TASK TO COMPLETE: Among the lines of the data, copy those that hold "occupying".
--- DATA RECORDS Enclosed Below ---
These calculated values have been blurred a little, so none is exact

* tetragonal GeO2, H in an interstitial position adjacent to a substitutional Ga impurity at the Ge site (H_{i}–Ga_{Ge}): approximate HSE06 pair binding energy (Ga_{Ge}[−] + H_{i}[+] ⇌ (Ga_{Ge}–H_{i})[0], positive if bound) 0.38 eV
* HfSiO4 (I41/amd), Al on Si's site next to Y on Hf's site: approximate HSE06 (remark: the host may rearrange around Al_Si–Y_Hf(+1)) pair binding energy (Al_{Si}[+] + Y_{Hf}[0] ⇌ (Al_{Si}–Y_{Hf})[+], positive if bound) 0.37 eV
* wurtzite GaN (P63mc), In on Ga's site next to S on N's site: approximate HSE06 pair binding energy (p-type limit, EF = Ev, positive if bound) -0.25 eV
* AlN, substitutional S impurity at the N site adjacent to a substitutional Hf impurity at the Al site (S_{N}–Hf_{Al}): approximate HSE06 pair binding energy (p-type limit, EF = Ev, positive if bound) -0.93 eV
* diamond cubic Si (Fd-3m), Ga on Si's site next to Sn on Si's site: approximate HSE06 pair binding energy (n-type limit, EF = Ec, positive if bound) 0.06 eV
* hexagonal BN, B monovacancy adjacent to antisite N on the B sublattice (V_{B}–N_{B}): approximate HSE06 (remark: v_B can rearrange into a lower defect) pair binding energy (EF = Ev + Eg/2, positive if bound) 1.79 eV
* Ge, H in an interstitial position adjacent to H in an interstitial position (H_{i}–H_{i}): approximate HSE06 pair binding energy (H_{i}[−] + H_{i}[+] ⇌ (H_{i}–H_{i})[0], positive if bound) 2.06 eV
* 4H-SiC (P63mc, no. 186), Si monovacancy adjacent to a substitutional O impurity at the C site (V_{Si}–O_{C}): approximate HSE06 (remark: v_Si can rearrange into a lower defect) pair binding energy (O_{C}[2+] + V_{Si}[−] ⇌ (O_{C}–V_{Si})[+], positive if bound) 3.3 eV
* quartz (SiO2) (P3221, no. 154), substitutional Mg impurity at the Si site adjacent to a substitutional As impurity at the Si site (Mg_{Si}–As_{Si}): approximate HSE06 (remark: the host may rearrange around As_Si–Mg_Si(+1); the host may rearrange around Mg_Si(0)) pair binding energy (As_{Si}[+] + Mg_{Si}[0] ⇌ (As_{Si}–Mg_{Si})[+], positive if bound) 1.09 eV
* rhombohedral LaAlO3, H in an interstitial position adjacent to a substitutional Mg impurity at the Al site (H_{i}–Mg_{Al}): approximate HSE06 pair binding energy (neutral pair from neutral constituents, positive if bound) 5.67 eV
* Cu2O (Pn-3m), Cl on O's site next to Zn on Cu's site: approximate HSE06 (remark: Cl_O–Zn_Cu(+2) is lower with its parts further apart) pair binding energy (Cl_{O}[+] + Zn_{Cu}[+] ⇌ (Cl_{O}–Zn_{Cu})[2+], positive if bound) -0.64 eV
* InGaZnO4 (P2/m), Ga on Zn's site next to Mg on Zn's site, an ordered alloy: approximate HSE06 pair binding energy (n-type limit, EF = Ec, positive if bound) -0.21 eV
* GaP, H in an interstitial position adjacent to a substitutional S impurity at the P site (H_{i}–S_{P}): approximate HSE06 pair binding energy (neutral pair from neutral constituents, positive if bound) 2.27 eV
* baddeleyite-type HfO2, substitutional Nb impurity at the Hf site adjacent to a substitutional In impurity at the Hf site (Nb_{Hf}–In_{Hf}): approximate HSE06 pair binding energy (In_{Hf}[0] + Nb_{Hf}[+] ⇌ (In_{Hf}–Nb_{Hf})[+], positive if bound) 0.31 eV
* bixbyite In2O3 (Ia-3), F on O's site next to N on O's site: approximate HSE06 pair binding energy (F_{O}[+] + N_{O}[2+] ⇌ (F_{O}–N_{O})[3+], positive if bound) -0.83 eV
* monoclinic ZrO2, O monovacancy adjacent to a substitutional Ti impurity at the Zr site (V_{O}–Ti_{Zr}): approximate HSE06 pair binding energy (Ti_{Zr}[0] + V_{O}[2+] ⇌ (Ti_{Zr}–V_{O})[2+], positive if bound) 0.4 eV
* beta-Ga2O3 (C2/m, no. 12), O self-interstitial adjacent to a substitutional Zr impurity at the Ga site (O_{i}–Zr_{Ga}): approximate HSE06 pair binding energy (Zr_{Ga}[+] + O_{i}[2−] ⇌ (Zr_{Ga}–O_{i})[−], positive if bound) 2.36 eV
* cubic Sc2O3 (Ia-3, no. 206), substitutional Mg impurity at the Sc site adjacent to a substitutional Al impurity at the Sc site (Mg_{Sc}–Al_{Sc}): approximate HSE06 pair binding energy (neutral pair from neutral constituents, positive if bound) 0.17 eV
* 2H-MoS2 (P63/mmc), P on S's site next to a vacancy of S: approximate HSE06 pair binding energy (P_{S}[−] + V_{S}[0] + h⁺ ⇌ (P_{S}–V_{S})[0], positive if bound) 0 eV
* tungstenite (WS2) (P63/mmc, no. 194), W monovacancy adjacent to a substitutional Cl impurity at the S site (V_{W}–Cl_{S}): approximate HSE06 (remark: v_W(-3) may not be converged) pair binding energy (n-type limit, EF = Ec, positive if bound) 2.39 eV
* alpha-Al2O3 (R-3c), Ge on Al's site next to a vacancy of O: approximate HSE06 (remark: Ge_Al–v_O can rearrange into a lower defect) pair binding energy (EF = Ev + Eg/2, positive if bound) 2.26 eV
* ZnO, substitutional Si impurity at the Zn site adjacent to a substitutional Cl impurity at the O site (Si_{Zn}–Cl_{O}): approximate HSE06 pair binding energy (neutral pair from neutral constituents, positive if bound) -1.55 eV
* ZnTe, Zn monovacancy adjacent to a substitutional P impurity at the Te site (V_{Zn}–P_{Te}): approximate HSE06 (remark: P_Te–v_Zn can rearrange into a lower defect) pair binding energy (P_{Te}[−] + V_{Zn}[2−] ⇌ (P_{Te}–V_{Zn})[3−], positive if bound) -1.39 eV
* ZrSiO4 (I41/amd), Al on Si's site next to Al on Si's site: approximate HSE06 (remark: the host may rearrange around Al_Si–Al_Si(+1)) pair binding energy (Al_{Si}[0] + Al_{Si}[+] ⇌ (Al_{Si}–Al_{Si})[+], positive if bound) 0.68 eV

These calculated values have been blurred a little, so none is exact

Formula	System	Method	Remark	Binding energy for Al_Si(+1) + Al_Si(+1) → Al_Si–Al_Si(+2) [eV]
hafnon, HfSiO4	Al_Si substitutional defect as a nearest neighbour of one Al atom in place of a host Si atom	approximate HSE06	the host may rearrange around Al_Si–Al_Si(+2)	1.32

Machine-learning estimates, not calculations

estimated HSE06 predicts that the N_Si-Mn_i complex in 4H-SiC has a reaction energy gain for N_Si(+1) + Mn_i(+1) → N_Si–Mn_i(+2) of 1.45 eV.

ML-estimated HSE06 gives a vacancy of Hf next to interstitial N in monoclinic HfO2 a binding energy with the Fermi level at mid-gap of 3.29 eV.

These notes report only estimates from a machine-learned model of what the named methods would give, not calculations or measurements. Some random noise has been added.

For the nearest-neighbour pair of a single Sc interstitial and the Pt-on-Zr substitution in HfZrO4, the binding energy (drop in energy from two distant neutral defects to one neutral pair) expected from estimated HSE06 is 6.6 eV.
For the defect-pair binding energy for Bi occupying one N site and substitutional H on the N site side by side in GaN (remark: all defects neutral), the estimated HSE06 value is 0.9 eV.
For interstitial Pd as a nearest neighbour of Re on the In sublattice in In2O3 (Ia-3), the estimated HSE06 neutral complex binding energy is 0.5 eV.
The complex binding energy (sum of the two neutral formation energies minus that of the neutral pair) for an interstitial Pd atom and a single P atom replacing O on neighbouring sites in bixbyite Sc2O3, according to estimated HSE06, is about 4.05 eV.
With exchange and correlation described by estimated HSE06, the binding energy for fluorite CaF2 containing the P_Ca substitutional defect and a single Cd atom replacing Ca as nearest neighbours (remark: all defects neutral) is 1.0 eV.
Estimated HSE06 puts the neutral-pair binding energy for a complex of an interstitial B atom and the P_O substitutional defect at nearest-neighbour separation in Hf0.5Zr0.5O2 in hafnia's polar orthorhombic form, with Hf and Zr in alternate (001) planes at 3.29 eV.
[estimated HSE06] The neutral binding energy (referenced to the two isolated neutral defects, positive if pairing is favoured) for Bi on the As sublattice in the first coordination shell of the Si-on-As substitution in GaAs is about 0.0 eV.
The neutral-state binding energy for TiO2 (I41/amd) containing the W_i defect and substitutional C on the O site as nearest neighbours, according to estimated HSE06, is 5.0 eV.
The estimated HSE06 data give the binding energy (drop in energy from two distant neutral defects to one neutral pair) for Se at a site normally held by O in the first coordination shell of an interstitial Ag atom in rhombohedral LaAlO3 as 0.30 eV.
Estimated HSE06 puts the binding energy for a defect pair in rhombohedral LaAlO3 with an extra Zn atom between lattice sites next to the Re-on-La substitution (remark: all defects neutral) at 3.9 eV.
For reference, the estimated HSE06 defect-pair binding energy for a complex of an extra vanadium atom between lattice sites and an extra Zr atom between lattice sites at nearest-neighbour separation in zinc-blende GaP (remark: all defects neutral) is 1.52 eV.
In the estimated HSE06 description of the nearest-neighbour configuration of a single S interstitial and F substituting for O in bixbyite Y2O3, the defect-pair binding energy (all species neutral, positive for attraction) is 3.75 eV.
If you need the neutral-state binding energy for S substituting for O as a nearest neighbour of the V_Sn defect in rutile SnO2, estimated HSE06 gives about 6.2 eV.
Result for the 1NN complex of one vanadium atom in an interstitial position with Ti substituting for Sn in litharge-type SnO, estimated HSE06 level, association energy (energy released on pairing, with all species neutral): -0.6 eV.
Within estimated HSE06, the pairing energy (isolated neutral defects minus neutral pair, positive if bound) for an interstitial Ta atom in the first coordination shell of C occupying one Zn site in zinc-blende ZnSe comes to 5.5 eV.
Using estimated HSE06, we find that the neutral binding energy (referenced to the two isolated neutral defects, positive if pairing is favoured) for the O interstitial directly beside substitutional Al on the Si site in hafnon, HfSiO4 is about 1.19 eV.

Estimated by a model fitted to DFT

Compound & Symmetry & Case & Method & Migration barrier [eV] \\
\hline
Si & Fd-3m & migration of interstitial tantalum, diamond-cubic, charge +2 & ML-r2SCAN & 2.35 \\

Machine-learning estimates, not calculations

SiC(110) (zinc blende type)–Bi(0001) interface / ML-estimated r²SCAN+rVV10 (remark: this method failed its lab check) / ideal work of separation 1.21 J/m^2
N-terminated ε-Fe2N-structured Ta2N(−12−11)–Pb(111) interface / ML-estimated r²SCAN+rVV10 (remark: this method has passed no lab check, and failed one on pairs that react) / ideal work of separation 1.53 J/m^2
P63/mmc Ti3SiC2(0001) on Fd-3m NdMg2(111) / ML-estimated r²SCAN+rVV10 / ideal work of separation 3.3 J/m^2
rock salt-structured LiCl(110)–CuAu(101) interface / ML-estimated r²SCAN+rVV10 (remark: this method failed a lab check: a work of adhesion's change between two substrates) / ideal work of separation 0.49 J/m^2
film of Rh(111) on Ac(110) / ML-estimated r²SCAN+rVV10 / ideal work of separation 3.49 J/m^2
film of YB2(11-20) on FeNi3(110) / ML-estimated r²SCAN+rVV10 / ideal work of separation 3.11 J/m^2
Mn5Si3-structured Ti5Si3(10−10)–Fe(110) interface / ML-estimated r²SCAN+rVV10 (remark: this method has passed no lab check, and failed one on pairs that react) / ideal work of separation 4.52 J/m^2
P63/mmc Na3Sb(10-10) on F-43m BeS(110) / ML-estimated r²SCAN+rVV10 / ideal work of separation 0.43 J/m^2
film of AuSn(0001) on V3Si(111) / ML-estimated r²SCAN+rVV10 / ideal work of separation 3.31 J/m^2
film of TiSi(210) on W2C(010) / ML-estimated r²SCAN+rVV10 / ideal work of separation 4.26 J/m^2
Im-3m W(110) on Pm-3m YbHg(111) / ML-estimated r²SCAN+rVV10 / ideal work of separation 2.61 J/m^2
film of NiSb2(010) on HfO2(011) (Pbca) / ML-estimated r²SCAN+rVV10 (remark: this method failed a lab check: work of separation) / ideal work of separation 0.7 J/m^2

Approximate values: calculated results with some random noise added.

The approximate r2SCAN+rVV10 with HSE06 band edges result for the VBO (AgInO2 − GeS) of rhombohedral AgInO2(01-12) grown on orthorhombic GeS(100) is -0.81 eV.
For trigonal CaMg2Bi2(0001) grown on monoclinic Nb2O5(100), the approximate r2SCAN+rVV10 with HSE06 band edges VBO (CaMg2Bi2 − Nb2O5) is about 4.93 eV.
Approximate r2SCAN+rVV10 with HSE06 band edges | monoclinic InGa3N4(010) [wurtzite (11-20)] grown on orthorhombic OsP2(001) | VBO (InGa3N4 − OsP2) | -1.50 eV
The VBO (AlNbO4 − InSe) that approximate r2SCAN+rVV10 with HSE06 band edges assigns to C2/m AlNbO4(001) on P-6m2 InSe(0001) is about -2.89 eV.
Here the VBO (Ba2CaWO6 − SrBi2O4) for tetragonal Ba2CaWO6(112) grown on monoclinic SrBi2O4(100) is given by approximate r2SCAN+rVV10 with HSE06 band edges as -0.91 eV.
Entry for tetragonal BiOBr(001) grown on tetragonal BaSrTi2O6(110) [perovskite (100)]: approximate r2SCAN+rVV10 with HSE06 band edges VBO (BiOBr − BaSrTi2O6) = about -1.6 eV.
At the approximate r2SCAN+rVV10 with HSE06 band edges level, the VBO (YCuS2 − Te) for orthorhombic YCuS2(001) grown on trigonal Te(10-10) is about -1.40 eV.
For the VBO (CuGaSe2 − GeTe) for tetragonal CuGaSe2(101) grown on cubic GeTe(110), the approximate r2SCAN+rVV10 with HSE06 band edges value is -1.13 eV.
For the VBO (TiO2 − AlInAs2) of I41/amd TiO2(101) on P-4m2 AlInAs2(100) [zincblende (110)], approximate r2SCAN+rVV10 with HSE06 band edges yields about -2.84 eV.
With the approximate r2SCAN+rVV10 with HSE06 band edges functional, the VBO (AlInP2 − Pb2ZrTiO6) for tetragonal AlInP2(001) [zincblende (100)] grown on tetragonal Pb2ZrTiO6(110) [perovskite (100)] works out to about 0.82 eV.
According to approximate r2SCAN+rVV10 with HSE06 band edges, the VBO (BaTiO3 − MoSe2) for orthorhombic perovskite BaTiO3(100) grown on hexagonal MoSe2(0001) equals about -0.3 eV.
The approximate r2SCAN+rVV10 with HSE06 band edges VBO (RuSi − RbDyS2) for cubic RuSi(110) grown on rhombohedral RbDyS2(10-11) (remark: 4f levels left out) is about 1.84 eV.
Approximate r2SCAN+rVV10 with HSE06 band edges VBO (AlAs − CdSe) for cubic AlAs(100) grown on cubic CdSe(110): 0.22 eV.
Note on hexagonal BeO(10-10) grown on rhombohedral RhF3(11-20): VBO (BeO − RhF3) with approximate r2SCAN+rVV10 with HSE06 band edges is -0.48 eV.

About these data: all values are estimated by a machine-learned model of the named method and are neither calculated nor measured. Some random noise has been added.

For a system consisting of a defect pair in SiGe, ordered as zinc blende (the real alloy is random) with one Cr atom in place of a host Si atom next to the Fe-on-Ge substitution, the ML-predicted HSE06 binding energy (neutral pair relative to its separate neutral parts, positive if bound) is about 1.5 eV.
The ML-predicted HSE06 prediction for the association energy (energy released on pairing, with all species neutral) of one Nb atom in an interstitial position and the Co_Ge substitutional defect side by side in SiGe, ordered as zinc blende (the real alloy is random) is about 2.32 eV.
In the case of a defect pair in silicon with a substitutional S atom next to Au substituting for Si (remark: all defects neutral), the pairwise binding energy from ML-predicted HSE06 is 2.34 eV.
Method: ML-predicted HSE06; property: defect binding energy (pair and separate parts all uncharged, positive means bound); structure: SiGe, ordered as zinc blende (the real alloy is random) containing Cu on the Si sublattice and Se substituting for Si as nearest neighbours; value: 1.51 eV.
The ML-predicted HSE06 stepwise interstitial binding energy for the defect in Ge (Fd-3m) made by adding one Mn atom in an interstitial position to the BV complex (remark: all defects neutral) is 4.2 eV.
The value we adopt for the ML-predicted HSE06 binding energy of the added interstitial of the defect in Ge made by adding one Ni atom in an interstitial position to a single Te4V defect (remark: all defects neutral) is 0.8 eV.

Estimates for ideal, clean interfaces

When Cmcm VB(010) on Pm-3m ScAl3(110) is calculated with surrogate r2SCAN+rVV10, the ideal work of separation (W_sep) is 4.21 J m⁻².
When a film of Mo(110) on ZrC(001) is calculated with surrogate r2SCAN+rVV10 (remark: this method has passed no lab check, and failed one on pairs that react), the separation work is 3.53 J m⁻².
When the cubic ZrIr3(100)/trigonal IrGe4(10-10) interface is calculated with surrogate r2SCAN+rVV10, the ideal work of separation (W_sep) is 4.27 J m⁻².
When the cubic Nb3Sn(110)/hexagonal K3Bi(0001) interface is calculated with surrogate r2SCAN+rVV10 (remark: this method failed a lab check: work of separation), the ideal work of separation (W_sep) is 0.94 J m⁻².
We ran surrogate r2SCAN+rVV10 on the orthorhombic Co2Si(001)/hexagonal MoP(10-10) interface and found that its ideal work of separation (W_sep) is 3.08 J m⁻².
We ran surrogate r2SCAN+rVV10 on Pm-3m LaSn3(100) on P63mc CdSe(10-10) (remark: this method failed a lab check: work of separation) and found that its ideal work of separation (W_sep) is 1 J m⁻².
When Fm-3m Cu(100) on P6222 NbGe2(0001) is calculated with surrogate r2SCAN+rVV10, the ideal work of separation (W_sep) is 3.17 J m⁻².
We ran surrogate r2SCAN+rVV10 on the cubic NdHg(111)/trigonal SrZn2P2(0001) interface (remark: this method failed a lab check: work of separation) and found that its ideal work of separation (W_sep) is 1.59 J m⁻².
We ran surrogate r2SCAN+rVV10 on a film of Ru(0001) on NaF(110) (remark: this method failed a lab check: a work of adhesion's change between two substrates) and found that its separation work is 0.64 J m⁻².
When CuPd(110) on TiAl-ended Ti3AlN(001) (antiperovskite structure) is calculated with surrogate r2SCAN+rVV10 (remark: this method has passed no lab check, and failed one on pairs that react), the separation work is 3.81 J m⁻².
When the hexagonal Hf3Al3C5(0001)/rhombohedral RbLaS2(0001) interface is calculated with surrogate r2SCAN+rVV10 (remark: this method failed a lab check: work of separation), the ideal work of separation (W_sep) is 0.28 J m⁻².
When the tetragonal W2B(101)/hexagonal TaB2(0001) interface is calculated with surrogate r2SCAN+rVV10, the ideal work of separation (W_sep) is 5.8 J m⁻².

Rough figures, taken from calculations and perturbed at random

Within approximate HSE06, substitutional scandium on the silicon site paired with substitutional scandium on the silicon site in 4H-SiC is found to have a binding energy (positive if they attract) (between neutral defects) of 0.45 eV.
Interstitial H in monoclinic HfO2 (space group P21/c) was studied in approximate HSE06, where its transition level above valence band (+1/-1) equals 3.97 eV.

Machine-learning estimates, not calculations

With ML-estimated r2SCAN, we obtain for interstitial Sb, q = +1 in AlAs (space group F-43m) (zinc-blende) a migration barrier of 0.98 eV. With estimated r2SCAN, we obtain for the -3 state of As_Hf bound to a nearest-neighbour Hf vacancy in polar orthorhombic HfO2 an activation energy for migration of 2.48 eV. Calculations on a nearest-neighbor pair of interstitial Co and Y replacing a Zr atom in monoclinic ZrO2 with ML-predicted HSE06 (remark: shallow levels aren't counted) yield a thermodynamic charge transition level (+2/+1) from the valence band of 1.4 eV. With ML-predicted HSE06, we obtain for a Ca vacancy beside Si in place of one F atom in CaF2 (space group Fm-3m) a pair binding energy at total charge +4 of 4.92 eV.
--- End of Enclosed DATA RECORDS ---
EXERCISE ANSWER:
For the defect-pair binding energy for Bi occupying one N site and substitutional H on the N site side by side in GaN (remark: all defects neutral), the estimated HSE06 value is 0.9 eV.
Within estimated HSE06, the pairing energy (isolated neutral defects minus neutral pair, positive if bound) for an interstitial Ta atom in the first coordination shell of C occupying one Zn site in zinc-blende ZnSe comes to 5.5 eV.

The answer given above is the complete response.